--- Task instructions ---
Would you please repeat exactly the lines from the one containing "surrogate r2SCAN+rVV10 gives" to the end of the records, both included, and leave out the rest?

--- Supplied entries ---
Machine-learning estimates, not calculations

NbTe2(20-1) (C2/m)/KBrO3(11-20) (R3m) interface / surrogate r2SCAN+rVV10 (remark: this method failed a lab check: work of separation) / work of separation 0.25 J/m²
CoGe(001) (C2/m)/BaCeO3(001) (Pnma) interface / surrogate r2SCAN+rVV10 (remark: this method failed a lab check: work of separation) / work of separation 1.73 J/m²
I4/mcm Nb5Ge3(211) on P21/m HfSe3(10-1) / surrogate r2SCAN+rVV10 (remark: this method failed a lab check: work of separation) / work of separation 2.13 J/m²
In(101) (I4/mmm)/NdBO3(011) (Pnma) interface / surrogate r2SCAN+rVV10 (remark: this method failed a lab check: work of separation) / work of separation 0.61 J/m²
BaZrN2(001) (P4/nmm)/AlSb(110) (F-43m) interface / surrogate r2SCAN+rVV10 / work of separation 0.59 J/m²
MoSi2(110) (I4/mmm)/B6O(0001) (R-3m) interface / surrogate r2SCAN+rVV10 (remark: this method failed a lab check: work of separation) / work of separation 3.32 J/m²
ZrTe3(001) (P21/m)/Ti(10-10) (P63/mmc) interface / surrogate r2SCAN+rVV10 / work of separation 2.43 J/m²
Pt(111) in contact with NiSi2(110) (fluorite structure) / surrogate r2SCAN+rVV10 (remark: this method has passed no lab check, and failed one on pairs that react) / work of separation 4.19 J/m²
Ba2CaWO6(101) (I4/m)/ScAlN2(100) (Pmc21) [wurtzite (11-20)] interface / surrogate r2SCAN+rVV10 / work of separation 1.73 J/m²
P4/mmm Sr2Nb5O9(001) on P63/mmc AuSn(10-11) / surrogate r2SCAN+rVV10 / work of separation 1.22 J/m²
Pd(100) (Fm-3m)/V3Sb(110) (Pm-3n) interface / surrogate r2SCAN+rVV10 / work of separation 5.35 J/m²
Fm-3m Al(110) on I41md NbP(101) / surrogate r2SCAN+rVV10 / work of separation 2.38 J/m²
CaO2(001) (I4/mmm)/BiScO3(010) (Cc) interface / surrogate r2SCAN+rVV10 / work of separation 0.63 J/m²
Im-3m Cs(111) on Fd-3m LaNi2(111) / surrogate r2SCAN+rVV10 / work of separation 0.59 J/m²
Ge(110) (Fd-3m)/BiCuS2(001) (Pnma) interface / surrogate r2SCAN+rVV10 / work of separation 0.71 J/m²
Sn(101) (I41/amd)/BaTiSi3O9(0001) (P-6c2) interface / surrogate r2SCAN+rVV10 (remark: this method failed a lab check: work of separation) / work of separation 0.96 J/m²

Surrogate-model predictions

surrogate r2SCAN+rVV10 gives orthorhombic Ru5Si3(110) on a L21 Co2FeAl(110) substrate a work of separation of 4.57 J/m².
surrogate r2SCAN+rVV10 predicts that I-4 Zr3Te(110) on P63/mmc Mg(0001) has a work of separation of 2.33 J/m².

--- Final answer ---
surrogate r2SCAN+rVV10 gives orthorhombic Ru5Si3(110) on a L21 Co2FeAl(110) substrate a work of separation of 4.57 J/m².
surrogate r2SCAN+rVV10 predicts that I-4 Zr3Te(110) on P63/mmc Mg(0001) has a work of separation of 2.33 J/m².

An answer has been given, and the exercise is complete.